What is being asked:
Transcribe word for word the lines below from the line with "5. ZnSnC2O6 [C2/c]: ML-DFT-r2SCAN" through the line with "9. Mg2GeSiN4 [Pmn21], interstitial", ends included.

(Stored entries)
1. LaNa3O3 [No. 1]: ML-DFT-r2SCAN longitudinal e_max 0.6 C m⁻²
2. amorphous Se-Te-Al-As (17 at.% Te, 13 at.% Al and 11 at.% As, balance Se): ML-r²SCAN+rVV10 (remark: a learned potential made the glass) mean number of nearest neighbours 3
3. MgO6Y2Zr [No. 14]: ML-DFT-r2SCAN mass-specific isochoric heat capacity at 298 K 0.50 kJ/(kg K)
4. Ba3InS6Sc [No. 167]: ML-r²SCAN+rVV10 elastic constant C33 135 GPa
5. ZnSnC2O6 [C2/c]: ML-DFT-r2SCAN shear-wave speed c_s 2.2 km s⁻¹
6. CsLa7Ge3Se5 [P21/m]: ML-DFT-r2SCAN modulus of elasticity in tension 64 GPa
7. Ca9LaAg6Au4 [F-43m]: ML-DFT-r2SCAN E_coh 3.1 eV per atom
8. C9Cd24N4 [No. 87], neutral N vacancy (VN): ML-DFT-r2SCAN total magnetic moment change ΔM upon vacancy formation 0.00 Bohr magnetons
9. Mg2GeSiN4 [Pmn21], interstitial K: ML-r²SCAN, against HSE06's band edges deepest defect transition level, from the nearer of the VBM and CBM 0.7 eV
10. CNaSSb [No. 62]: ML-DFT-r2SCAN refractive index n 2.4
11. chalcopyrite BeP2Si: ML-DFT-r2SCAN elastic constant C44 94 GPa
12. FIRb [No. 139]: ML-r²SCAN+rVV10 hole effective mass m_h* in the (001) plane 2.5 mₑ
13. CdMo2O10P2 [No. 1]: ML-r²SCAN+U energy advantage of parallel spin alignment over the best alternative arrangement -4 meV per magnetic atom
14. Ni7Pt45Ta7Y5 [No. 123]: ML-DFT-r2SCAN Fermi-surface rms average of v_F 2.5 ×10⁵ m/s
15. LiMn(CO3)2 [P-1]: ML-r²SCAN+U shifted to the HSE06 gap energy at which direct absorption first reaches 1 per micrometre 3.3 eV
16. Ca3O11PbPtSn2 [No. 143]: ML-r²SCAN + spin-orbit coupling r2SCAN gap with SOC 1.9 eV
17. Ag2CuZrS4 [I-4]: ML-DFT-r2SCAN elastic constant C33 71 GPa
18. amorphous B42Al26Si17Yb15 oxide: ML-r²SCAN+rVV10 (remark: a learned potential made the glass) mean coordination of the cations 4.0
19. ordered Mg0.5Cd0.5Se [No. 160], neutral Mg vacancy (VMg), μ_Mg at the Mg-rich limit: ML-DFT-r2SCAN change in total magnetic moment 0.0 Bohr magnetons
20. As6CuO24Sb3 [No. 1]: ML-r²SCAN+U universal anisotropy index A^U 1.1
21. CaGa3Lu4Pd2 [No. 139]: ML-DFT-r2SCAN Fermi-surface rms average of v_F 4.1 ×10⁵ m/s
22. BiCs4NiP3Pd [No. 38]: ML-r²SCAN shifted to the HSE06 gap n(0) 2.8
23. Bi2Mg2S4Sr3Te4 [No. 1]: ML-r²SCAN+rVV10 shifted to the HSE06 gap n(0) 2.9
24. LaLiMo2O8 [No. 82]: ML-DFT-r2SCAN m*_DOS (electrons) 5 mₑ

Answer space:
5. ZnSnC2O6 [C2/c]: ML-DFT-r2SCAN shear-wave speed c_s 2.2 km s⁻¹
6. CsLa7Ge3Se5 [P21/m]: ML-DFT-r2SCAN modulus of elasticity in tension 64 GPa
7. Ca9LaAg6Au4 [F-43m]: ML-DFT-r2SCAN E_coh 3.1 eV per atom
8. C9Cd24N4 [No. 87], neutral N vacancy (VN): ML-DFT-r2SCAN total magnetic moment change ΔM upon vacancy formation 0.00 Bohr magnetons
9. Mg2GeSiN4 [Pmn21], interstitial K: ML-r²SCAN, against HSE06's band edges deepest defect transition level, from the nearer of the VBM and CBM 0.7 eV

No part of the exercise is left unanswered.